In the entries below, the lines from the one with "Hf 4.074 3.062 10.522" through the one with "Hf 1.019 7.092 12.934" are to be copied exactly; both ends count.

(Collection entries)
-*-
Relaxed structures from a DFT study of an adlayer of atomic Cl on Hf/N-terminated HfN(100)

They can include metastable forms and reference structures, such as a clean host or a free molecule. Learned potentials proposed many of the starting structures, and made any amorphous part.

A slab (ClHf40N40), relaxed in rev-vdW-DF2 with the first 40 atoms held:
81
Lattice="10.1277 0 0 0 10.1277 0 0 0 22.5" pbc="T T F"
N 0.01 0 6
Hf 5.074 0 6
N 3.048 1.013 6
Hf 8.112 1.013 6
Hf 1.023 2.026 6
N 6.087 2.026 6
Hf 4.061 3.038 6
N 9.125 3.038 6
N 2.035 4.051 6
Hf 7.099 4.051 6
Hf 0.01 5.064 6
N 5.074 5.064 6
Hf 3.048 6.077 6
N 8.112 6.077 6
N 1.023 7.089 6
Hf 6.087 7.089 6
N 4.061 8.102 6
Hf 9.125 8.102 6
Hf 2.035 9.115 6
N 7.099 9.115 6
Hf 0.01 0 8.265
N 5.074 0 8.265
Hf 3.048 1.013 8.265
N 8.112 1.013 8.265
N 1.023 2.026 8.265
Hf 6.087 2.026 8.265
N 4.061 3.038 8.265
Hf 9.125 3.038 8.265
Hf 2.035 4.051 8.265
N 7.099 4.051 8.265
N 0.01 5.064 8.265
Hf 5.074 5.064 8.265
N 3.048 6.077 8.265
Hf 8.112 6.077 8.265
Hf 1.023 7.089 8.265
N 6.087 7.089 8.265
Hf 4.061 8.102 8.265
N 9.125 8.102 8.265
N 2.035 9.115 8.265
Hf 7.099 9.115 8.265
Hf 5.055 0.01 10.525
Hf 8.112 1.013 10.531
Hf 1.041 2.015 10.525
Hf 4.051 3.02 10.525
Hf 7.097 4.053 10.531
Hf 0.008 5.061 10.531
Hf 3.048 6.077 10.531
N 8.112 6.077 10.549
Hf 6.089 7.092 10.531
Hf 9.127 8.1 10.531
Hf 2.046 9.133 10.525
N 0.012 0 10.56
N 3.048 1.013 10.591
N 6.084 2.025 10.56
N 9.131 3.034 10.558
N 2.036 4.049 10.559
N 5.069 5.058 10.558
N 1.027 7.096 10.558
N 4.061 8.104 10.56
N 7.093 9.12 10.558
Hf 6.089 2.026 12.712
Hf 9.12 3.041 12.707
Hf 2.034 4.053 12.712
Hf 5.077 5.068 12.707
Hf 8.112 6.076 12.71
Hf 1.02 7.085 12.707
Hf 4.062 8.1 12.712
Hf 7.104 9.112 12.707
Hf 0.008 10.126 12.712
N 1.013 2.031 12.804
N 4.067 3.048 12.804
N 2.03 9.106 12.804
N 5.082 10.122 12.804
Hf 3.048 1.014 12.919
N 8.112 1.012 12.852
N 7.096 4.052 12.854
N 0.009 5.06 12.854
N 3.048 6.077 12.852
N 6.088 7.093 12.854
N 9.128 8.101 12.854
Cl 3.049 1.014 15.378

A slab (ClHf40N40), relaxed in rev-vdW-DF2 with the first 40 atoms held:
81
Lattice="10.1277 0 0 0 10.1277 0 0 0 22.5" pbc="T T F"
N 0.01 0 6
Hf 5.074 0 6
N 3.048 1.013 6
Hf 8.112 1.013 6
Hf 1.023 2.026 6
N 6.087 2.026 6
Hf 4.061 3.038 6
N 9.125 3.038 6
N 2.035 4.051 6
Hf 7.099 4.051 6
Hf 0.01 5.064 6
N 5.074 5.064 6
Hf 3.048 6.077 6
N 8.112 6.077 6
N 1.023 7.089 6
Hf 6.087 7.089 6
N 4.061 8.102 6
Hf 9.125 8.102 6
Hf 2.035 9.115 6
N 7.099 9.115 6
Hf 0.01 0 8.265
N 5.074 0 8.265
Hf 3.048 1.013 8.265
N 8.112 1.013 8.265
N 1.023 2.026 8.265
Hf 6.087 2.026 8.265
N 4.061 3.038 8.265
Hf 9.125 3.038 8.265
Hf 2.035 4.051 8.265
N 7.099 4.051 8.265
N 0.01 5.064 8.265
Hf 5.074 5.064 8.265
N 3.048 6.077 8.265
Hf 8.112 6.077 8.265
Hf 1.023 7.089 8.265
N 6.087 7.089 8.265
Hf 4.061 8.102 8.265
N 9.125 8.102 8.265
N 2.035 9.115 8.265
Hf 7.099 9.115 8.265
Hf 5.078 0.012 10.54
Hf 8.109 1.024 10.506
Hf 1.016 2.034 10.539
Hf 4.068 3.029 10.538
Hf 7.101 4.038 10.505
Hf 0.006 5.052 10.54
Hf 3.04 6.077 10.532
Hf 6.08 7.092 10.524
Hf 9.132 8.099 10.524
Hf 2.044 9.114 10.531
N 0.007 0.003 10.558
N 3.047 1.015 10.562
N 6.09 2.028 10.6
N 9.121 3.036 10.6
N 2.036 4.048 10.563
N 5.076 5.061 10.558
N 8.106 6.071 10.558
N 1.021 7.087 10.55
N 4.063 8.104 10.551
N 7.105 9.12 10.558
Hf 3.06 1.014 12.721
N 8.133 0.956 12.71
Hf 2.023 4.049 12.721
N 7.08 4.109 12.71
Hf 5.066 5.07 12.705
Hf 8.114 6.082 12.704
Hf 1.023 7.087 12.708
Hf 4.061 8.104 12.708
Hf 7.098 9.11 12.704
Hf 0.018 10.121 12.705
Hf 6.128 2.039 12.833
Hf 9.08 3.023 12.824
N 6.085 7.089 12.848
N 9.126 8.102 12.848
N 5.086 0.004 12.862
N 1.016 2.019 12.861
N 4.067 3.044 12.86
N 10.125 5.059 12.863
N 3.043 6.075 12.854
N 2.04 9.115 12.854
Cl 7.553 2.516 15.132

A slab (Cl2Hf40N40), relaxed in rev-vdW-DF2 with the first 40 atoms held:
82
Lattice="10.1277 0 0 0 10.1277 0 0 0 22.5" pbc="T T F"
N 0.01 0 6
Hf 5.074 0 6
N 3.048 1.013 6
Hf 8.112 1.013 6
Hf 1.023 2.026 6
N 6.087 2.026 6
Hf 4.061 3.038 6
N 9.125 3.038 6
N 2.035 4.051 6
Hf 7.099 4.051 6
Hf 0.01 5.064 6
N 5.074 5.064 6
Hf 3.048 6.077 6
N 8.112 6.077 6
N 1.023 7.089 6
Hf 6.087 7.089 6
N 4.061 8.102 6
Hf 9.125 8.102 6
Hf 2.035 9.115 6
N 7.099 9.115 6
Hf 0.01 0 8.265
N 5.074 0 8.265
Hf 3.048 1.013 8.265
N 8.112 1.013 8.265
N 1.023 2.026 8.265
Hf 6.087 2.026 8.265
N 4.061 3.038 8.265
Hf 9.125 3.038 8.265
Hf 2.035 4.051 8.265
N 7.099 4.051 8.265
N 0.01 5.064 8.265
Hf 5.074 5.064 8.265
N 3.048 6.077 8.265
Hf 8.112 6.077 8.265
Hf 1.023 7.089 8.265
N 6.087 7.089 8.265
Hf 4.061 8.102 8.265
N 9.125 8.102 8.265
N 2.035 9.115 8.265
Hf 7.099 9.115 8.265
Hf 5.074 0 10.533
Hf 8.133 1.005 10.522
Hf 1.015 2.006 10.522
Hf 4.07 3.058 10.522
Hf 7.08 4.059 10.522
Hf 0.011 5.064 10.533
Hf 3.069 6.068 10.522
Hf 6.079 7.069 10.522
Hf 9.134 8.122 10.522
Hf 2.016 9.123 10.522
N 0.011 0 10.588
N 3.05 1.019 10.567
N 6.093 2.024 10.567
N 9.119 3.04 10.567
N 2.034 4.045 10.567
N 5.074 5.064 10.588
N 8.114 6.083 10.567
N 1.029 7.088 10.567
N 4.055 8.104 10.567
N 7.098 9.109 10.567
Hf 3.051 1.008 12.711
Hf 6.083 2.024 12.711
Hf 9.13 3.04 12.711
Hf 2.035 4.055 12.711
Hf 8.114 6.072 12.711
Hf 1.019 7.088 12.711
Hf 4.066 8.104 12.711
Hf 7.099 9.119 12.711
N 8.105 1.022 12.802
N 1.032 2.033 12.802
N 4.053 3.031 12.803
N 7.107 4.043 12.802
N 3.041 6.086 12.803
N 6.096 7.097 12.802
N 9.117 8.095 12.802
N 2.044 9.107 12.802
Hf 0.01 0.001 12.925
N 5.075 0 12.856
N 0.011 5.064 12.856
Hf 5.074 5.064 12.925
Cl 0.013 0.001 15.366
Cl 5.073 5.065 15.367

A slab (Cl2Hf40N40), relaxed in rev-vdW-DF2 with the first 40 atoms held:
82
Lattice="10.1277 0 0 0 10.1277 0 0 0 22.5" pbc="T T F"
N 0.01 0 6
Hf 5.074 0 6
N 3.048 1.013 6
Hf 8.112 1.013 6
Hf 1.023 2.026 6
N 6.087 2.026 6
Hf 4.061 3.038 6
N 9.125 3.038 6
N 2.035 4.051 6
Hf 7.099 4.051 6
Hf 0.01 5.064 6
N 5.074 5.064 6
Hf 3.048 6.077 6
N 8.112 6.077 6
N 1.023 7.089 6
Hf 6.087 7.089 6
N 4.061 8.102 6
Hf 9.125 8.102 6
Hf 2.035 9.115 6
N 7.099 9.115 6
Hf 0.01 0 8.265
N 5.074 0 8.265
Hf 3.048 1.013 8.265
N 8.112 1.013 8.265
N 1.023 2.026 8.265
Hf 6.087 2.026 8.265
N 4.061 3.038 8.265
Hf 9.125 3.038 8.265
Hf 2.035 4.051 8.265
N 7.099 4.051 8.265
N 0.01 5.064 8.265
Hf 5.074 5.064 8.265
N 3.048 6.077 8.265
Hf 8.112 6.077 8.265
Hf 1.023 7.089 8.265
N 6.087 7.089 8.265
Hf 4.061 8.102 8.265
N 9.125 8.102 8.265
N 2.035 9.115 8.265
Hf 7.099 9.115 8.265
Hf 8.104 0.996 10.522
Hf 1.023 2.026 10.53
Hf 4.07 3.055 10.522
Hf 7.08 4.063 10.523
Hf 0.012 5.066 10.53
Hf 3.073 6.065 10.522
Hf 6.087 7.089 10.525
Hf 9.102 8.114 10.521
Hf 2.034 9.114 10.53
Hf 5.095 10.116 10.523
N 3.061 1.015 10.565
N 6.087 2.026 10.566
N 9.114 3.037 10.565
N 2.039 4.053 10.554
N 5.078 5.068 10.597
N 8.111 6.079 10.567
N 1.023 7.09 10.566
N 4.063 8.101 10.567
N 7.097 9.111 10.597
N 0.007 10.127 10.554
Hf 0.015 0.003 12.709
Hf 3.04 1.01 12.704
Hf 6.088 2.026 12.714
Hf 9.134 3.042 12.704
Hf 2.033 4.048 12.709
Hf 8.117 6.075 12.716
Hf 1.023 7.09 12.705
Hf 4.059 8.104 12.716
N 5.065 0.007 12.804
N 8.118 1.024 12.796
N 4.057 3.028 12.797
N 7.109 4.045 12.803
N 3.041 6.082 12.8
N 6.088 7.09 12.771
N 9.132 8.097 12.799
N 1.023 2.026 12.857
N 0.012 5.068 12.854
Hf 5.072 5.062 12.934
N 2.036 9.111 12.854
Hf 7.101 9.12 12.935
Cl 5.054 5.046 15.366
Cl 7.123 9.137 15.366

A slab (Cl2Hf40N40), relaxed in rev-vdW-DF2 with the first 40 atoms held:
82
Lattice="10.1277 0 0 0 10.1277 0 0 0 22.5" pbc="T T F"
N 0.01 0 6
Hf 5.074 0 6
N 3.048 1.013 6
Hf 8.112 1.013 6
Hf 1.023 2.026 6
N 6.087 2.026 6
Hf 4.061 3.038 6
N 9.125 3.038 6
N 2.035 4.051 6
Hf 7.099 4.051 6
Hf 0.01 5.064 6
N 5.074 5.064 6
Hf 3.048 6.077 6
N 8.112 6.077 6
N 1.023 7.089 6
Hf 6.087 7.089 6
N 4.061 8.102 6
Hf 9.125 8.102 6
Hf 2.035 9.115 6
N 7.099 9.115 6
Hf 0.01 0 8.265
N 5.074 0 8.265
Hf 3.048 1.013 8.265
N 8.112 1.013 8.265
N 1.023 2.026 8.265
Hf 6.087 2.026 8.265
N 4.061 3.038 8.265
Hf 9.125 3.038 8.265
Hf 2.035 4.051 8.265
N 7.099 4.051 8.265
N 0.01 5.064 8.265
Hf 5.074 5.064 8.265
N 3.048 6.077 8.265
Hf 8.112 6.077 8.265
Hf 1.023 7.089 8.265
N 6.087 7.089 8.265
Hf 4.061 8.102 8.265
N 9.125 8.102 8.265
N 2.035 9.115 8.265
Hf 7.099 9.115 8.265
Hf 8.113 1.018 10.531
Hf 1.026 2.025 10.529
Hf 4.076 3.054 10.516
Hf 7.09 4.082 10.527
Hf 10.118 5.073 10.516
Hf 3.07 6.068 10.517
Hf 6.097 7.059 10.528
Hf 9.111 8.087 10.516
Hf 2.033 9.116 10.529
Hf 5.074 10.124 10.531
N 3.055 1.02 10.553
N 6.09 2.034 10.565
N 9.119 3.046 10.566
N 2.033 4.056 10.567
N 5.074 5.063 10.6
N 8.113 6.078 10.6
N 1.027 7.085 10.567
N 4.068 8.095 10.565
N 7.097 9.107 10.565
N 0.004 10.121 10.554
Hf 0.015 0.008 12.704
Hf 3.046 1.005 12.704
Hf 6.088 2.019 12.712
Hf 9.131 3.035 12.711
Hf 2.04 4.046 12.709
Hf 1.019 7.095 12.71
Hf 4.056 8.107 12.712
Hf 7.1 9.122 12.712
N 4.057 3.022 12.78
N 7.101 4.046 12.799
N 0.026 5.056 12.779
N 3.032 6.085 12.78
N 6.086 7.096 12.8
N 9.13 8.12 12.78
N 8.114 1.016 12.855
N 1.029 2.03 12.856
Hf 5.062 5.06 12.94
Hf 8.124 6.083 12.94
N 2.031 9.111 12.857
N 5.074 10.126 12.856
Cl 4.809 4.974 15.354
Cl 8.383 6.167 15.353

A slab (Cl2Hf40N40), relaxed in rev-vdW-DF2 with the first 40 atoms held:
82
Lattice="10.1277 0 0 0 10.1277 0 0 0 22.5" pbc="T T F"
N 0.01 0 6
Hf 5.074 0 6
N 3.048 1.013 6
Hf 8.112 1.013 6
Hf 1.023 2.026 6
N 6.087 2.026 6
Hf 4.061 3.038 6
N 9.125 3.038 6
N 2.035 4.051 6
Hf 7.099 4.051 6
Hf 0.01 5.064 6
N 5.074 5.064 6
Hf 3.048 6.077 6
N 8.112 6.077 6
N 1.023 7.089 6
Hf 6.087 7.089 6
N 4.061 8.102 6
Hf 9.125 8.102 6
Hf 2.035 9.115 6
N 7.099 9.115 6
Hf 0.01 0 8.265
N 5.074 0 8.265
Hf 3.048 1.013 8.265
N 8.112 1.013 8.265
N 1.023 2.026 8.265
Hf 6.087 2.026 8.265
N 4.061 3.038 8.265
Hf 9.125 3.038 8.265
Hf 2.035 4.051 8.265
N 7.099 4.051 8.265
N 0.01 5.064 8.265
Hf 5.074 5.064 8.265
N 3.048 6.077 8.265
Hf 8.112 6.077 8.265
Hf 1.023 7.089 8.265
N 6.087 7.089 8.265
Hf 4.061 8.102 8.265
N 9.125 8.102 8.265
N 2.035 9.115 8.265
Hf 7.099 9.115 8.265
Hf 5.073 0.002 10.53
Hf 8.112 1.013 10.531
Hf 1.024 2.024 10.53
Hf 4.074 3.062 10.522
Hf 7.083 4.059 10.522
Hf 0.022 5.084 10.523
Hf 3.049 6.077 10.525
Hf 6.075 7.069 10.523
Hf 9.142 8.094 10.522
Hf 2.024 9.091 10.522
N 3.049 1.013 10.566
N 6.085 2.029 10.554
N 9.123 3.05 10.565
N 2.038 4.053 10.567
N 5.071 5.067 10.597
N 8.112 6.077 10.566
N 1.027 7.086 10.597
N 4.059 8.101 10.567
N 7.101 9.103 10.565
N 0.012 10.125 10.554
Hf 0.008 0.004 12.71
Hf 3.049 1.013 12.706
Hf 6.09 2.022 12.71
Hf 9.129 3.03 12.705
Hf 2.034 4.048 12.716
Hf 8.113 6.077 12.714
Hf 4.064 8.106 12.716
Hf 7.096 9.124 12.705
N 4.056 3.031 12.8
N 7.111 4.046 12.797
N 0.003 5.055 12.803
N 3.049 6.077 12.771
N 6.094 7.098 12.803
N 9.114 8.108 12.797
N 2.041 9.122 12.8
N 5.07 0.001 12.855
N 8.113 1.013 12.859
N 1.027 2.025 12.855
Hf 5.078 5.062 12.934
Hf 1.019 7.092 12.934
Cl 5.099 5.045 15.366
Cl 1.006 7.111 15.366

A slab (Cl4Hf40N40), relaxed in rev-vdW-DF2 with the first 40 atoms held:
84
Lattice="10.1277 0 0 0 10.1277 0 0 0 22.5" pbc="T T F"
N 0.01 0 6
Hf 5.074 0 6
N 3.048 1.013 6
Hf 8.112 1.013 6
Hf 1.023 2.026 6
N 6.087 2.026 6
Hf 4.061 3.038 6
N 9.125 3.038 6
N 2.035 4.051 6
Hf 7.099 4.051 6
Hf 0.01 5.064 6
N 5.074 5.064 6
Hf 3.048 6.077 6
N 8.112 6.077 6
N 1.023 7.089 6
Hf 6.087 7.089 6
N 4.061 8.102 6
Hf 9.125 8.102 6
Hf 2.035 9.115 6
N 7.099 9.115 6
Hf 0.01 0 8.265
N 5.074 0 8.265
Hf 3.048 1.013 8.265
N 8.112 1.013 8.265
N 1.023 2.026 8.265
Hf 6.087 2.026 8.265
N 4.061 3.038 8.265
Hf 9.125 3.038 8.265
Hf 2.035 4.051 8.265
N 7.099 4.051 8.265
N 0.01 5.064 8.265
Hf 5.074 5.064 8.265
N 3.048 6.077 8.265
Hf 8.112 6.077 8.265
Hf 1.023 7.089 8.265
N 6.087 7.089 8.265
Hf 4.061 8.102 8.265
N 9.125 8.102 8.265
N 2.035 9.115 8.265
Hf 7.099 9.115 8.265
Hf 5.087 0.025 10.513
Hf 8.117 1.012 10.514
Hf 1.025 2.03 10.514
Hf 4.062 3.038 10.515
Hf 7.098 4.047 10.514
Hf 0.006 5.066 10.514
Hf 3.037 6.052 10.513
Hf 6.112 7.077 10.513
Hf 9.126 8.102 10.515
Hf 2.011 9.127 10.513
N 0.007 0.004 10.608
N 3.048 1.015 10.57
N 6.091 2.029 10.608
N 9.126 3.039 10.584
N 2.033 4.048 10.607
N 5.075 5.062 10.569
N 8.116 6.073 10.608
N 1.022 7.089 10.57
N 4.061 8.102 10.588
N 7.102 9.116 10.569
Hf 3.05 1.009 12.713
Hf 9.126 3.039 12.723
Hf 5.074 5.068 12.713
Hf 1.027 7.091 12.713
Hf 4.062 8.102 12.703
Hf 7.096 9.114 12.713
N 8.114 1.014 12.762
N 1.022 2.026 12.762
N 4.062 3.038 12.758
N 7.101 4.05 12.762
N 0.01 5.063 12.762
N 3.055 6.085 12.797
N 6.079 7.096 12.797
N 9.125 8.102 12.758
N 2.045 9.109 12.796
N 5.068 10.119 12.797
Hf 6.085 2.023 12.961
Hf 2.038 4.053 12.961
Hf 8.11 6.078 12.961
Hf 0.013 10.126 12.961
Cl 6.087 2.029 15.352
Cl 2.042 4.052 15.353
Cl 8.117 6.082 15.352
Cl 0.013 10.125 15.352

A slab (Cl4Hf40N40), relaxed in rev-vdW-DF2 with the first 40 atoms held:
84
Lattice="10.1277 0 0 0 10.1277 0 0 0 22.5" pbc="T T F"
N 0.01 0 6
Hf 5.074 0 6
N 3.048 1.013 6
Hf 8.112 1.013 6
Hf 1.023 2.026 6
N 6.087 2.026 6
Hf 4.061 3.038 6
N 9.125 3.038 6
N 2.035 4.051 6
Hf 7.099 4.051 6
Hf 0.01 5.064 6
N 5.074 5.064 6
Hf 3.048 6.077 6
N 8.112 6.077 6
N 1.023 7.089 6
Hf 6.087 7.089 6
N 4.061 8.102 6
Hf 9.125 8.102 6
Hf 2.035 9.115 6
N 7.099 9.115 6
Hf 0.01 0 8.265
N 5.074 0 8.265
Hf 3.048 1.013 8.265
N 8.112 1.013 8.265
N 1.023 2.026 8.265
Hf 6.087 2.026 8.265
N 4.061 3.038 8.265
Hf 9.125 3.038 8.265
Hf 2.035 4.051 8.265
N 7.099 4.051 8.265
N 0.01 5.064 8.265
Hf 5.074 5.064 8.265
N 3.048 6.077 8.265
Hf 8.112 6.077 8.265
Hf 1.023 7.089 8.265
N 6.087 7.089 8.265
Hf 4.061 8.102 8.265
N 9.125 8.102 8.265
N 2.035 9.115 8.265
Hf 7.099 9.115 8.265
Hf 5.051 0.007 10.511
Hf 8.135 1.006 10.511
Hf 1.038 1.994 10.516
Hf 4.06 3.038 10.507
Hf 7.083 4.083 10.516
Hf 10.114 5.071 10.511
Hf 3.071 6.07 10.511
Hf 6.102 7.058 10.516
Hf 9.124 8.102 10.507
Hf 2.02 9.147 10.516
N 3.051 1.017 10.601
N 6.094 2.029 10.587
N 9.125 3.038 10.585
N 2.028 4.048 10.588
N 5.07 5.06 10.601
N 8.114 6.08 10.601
-*-
RESPONSE FOR THIS EXERCISE =>
Hf 4.074 3.062 10.522
Hf 7.083 4.059 10.522
Hf 0.022 5.084 10.523
Hf 3.049 6.077 10.525
Hf 6.075 7.069 10.523
Hf 9.142 8.094 10.522
Hf 2.024 9.091 10.522
N 3.049 1.013 10.566
N 6.085 2.029 10.554
N 9.123 3.05 10.565
N 2.038 4.053 10.567
N 5.071 5.067 10.597
N 8.112 6.077 10.566
N 1.027 7.086 10.597
N 4.059 8.101 10.567
N 7.101 9.103 10.565
N 0.012 10.125 10.554
Hf 0.008 0.004 12.71
Hf 3.049 1.013 12.706
Hf 6.09 2.022 12.71
Hf 9.129 3.03 12.705
Hf 2.034 4.048 12.716
Hf 8.113 6.077 12.714
Hf 4.064 8.106 12.716
Hf 7.096 9.124 12.705
N 4.056 3.031 12.8
N 7.111 4.046 12.797
N 0.003 5.055 12.803
N 3.049 6.077 12.771
N 6.094 7.098 12.803
N 9.114 8.108 12.797
N 2.041 9.122 12.8
N 5.07 0.001 12.855
N 8.113 1.013 12.859
N 1.027 2.025 12.855
Hf 5.078 5.062 12.934
Hf 1.019 7.092 12.934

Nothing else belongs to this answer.